Gather each line in the entries that includes the string "Fermi".

Stored items:
# # # # # # #

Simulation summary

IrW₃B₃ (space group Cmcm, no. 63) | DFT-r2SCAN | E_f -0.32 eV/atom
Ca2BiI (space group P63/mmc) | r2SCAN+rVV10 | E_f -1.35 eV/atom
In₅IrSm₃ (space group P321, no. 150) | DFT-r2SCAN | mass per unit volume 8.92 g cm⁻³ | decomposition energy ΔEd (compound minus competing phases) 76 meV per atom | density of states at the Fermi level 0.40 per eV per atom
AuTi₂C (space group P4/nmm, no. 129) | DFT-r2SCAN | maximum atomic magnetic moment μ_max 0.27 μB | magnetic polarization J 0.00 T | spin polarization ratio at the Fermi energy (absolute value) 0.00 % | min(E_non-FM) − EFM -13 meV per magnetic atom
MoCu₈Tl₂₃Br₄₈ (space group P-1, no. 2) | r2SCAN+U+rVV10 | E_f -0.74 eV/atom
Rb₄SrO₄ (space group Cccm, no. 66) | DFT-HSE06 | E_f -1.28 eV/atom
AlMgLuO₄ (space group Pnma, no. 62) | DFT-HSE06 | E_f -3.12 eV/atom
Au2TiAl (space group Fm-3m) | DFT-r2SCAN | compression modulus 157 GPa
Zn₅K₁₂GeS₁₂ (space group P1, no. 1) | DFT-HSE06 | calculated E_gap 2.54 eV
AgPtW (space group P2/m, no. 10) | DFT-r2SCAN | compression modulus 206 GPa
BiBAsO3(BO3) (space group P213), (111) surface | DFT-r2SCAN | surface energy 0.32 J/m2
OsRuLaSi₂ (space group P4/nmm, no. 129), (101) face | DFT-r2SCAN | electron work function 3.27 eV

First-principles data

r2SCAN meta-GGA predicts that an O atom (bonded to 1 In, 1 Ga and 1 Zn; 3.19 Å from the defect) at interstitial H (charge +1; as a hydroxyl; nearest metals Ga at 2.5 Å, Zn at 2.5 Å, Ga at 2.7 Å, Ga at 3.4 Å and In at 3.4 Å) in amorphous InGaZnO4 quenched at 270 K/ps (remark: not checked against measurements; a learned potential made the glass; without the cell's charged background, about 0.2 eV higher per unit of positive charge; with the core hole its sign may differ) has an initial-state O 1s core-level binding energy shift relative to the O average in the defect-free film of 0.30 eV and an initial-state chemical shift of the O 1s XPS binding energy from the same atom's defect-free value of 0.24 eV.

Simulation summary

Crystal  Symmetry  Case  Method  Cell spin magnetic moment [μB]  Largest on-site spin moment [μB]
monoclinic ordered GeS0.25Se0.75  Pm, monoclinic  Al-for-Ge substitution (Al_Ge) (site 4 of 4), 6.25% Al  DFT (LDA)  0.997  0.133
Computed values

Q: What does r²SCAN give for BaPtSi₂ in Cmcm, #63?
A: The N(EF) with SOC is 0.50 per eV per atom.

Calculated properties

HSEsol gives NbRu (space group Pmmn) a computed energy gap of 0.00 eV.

# # # # # # #

▸ SOLUTION TO THIS EXERCISE
In₅IrSm₃ (space group P321, no. 150) | DFT-r2SCAN | mass per unit volume 8.92 g cm⁻³ | decomposition energy ΔEd (compound minus competing phases) 76 meV per atom | density of states at the Fermi level 0.40 per eV per atom
AuTi₂C (space group P4/nmm, no. 129) | DFT-r2SCAN | maximum atomic magnetic moment μ_max 0.27 μB | magnetic polarization J 0.00 T | spin polarization ratio at the Fermi energy (absolute value) 0.00 % | min(E_non-FM) − EFM -13 meV per magnetic atom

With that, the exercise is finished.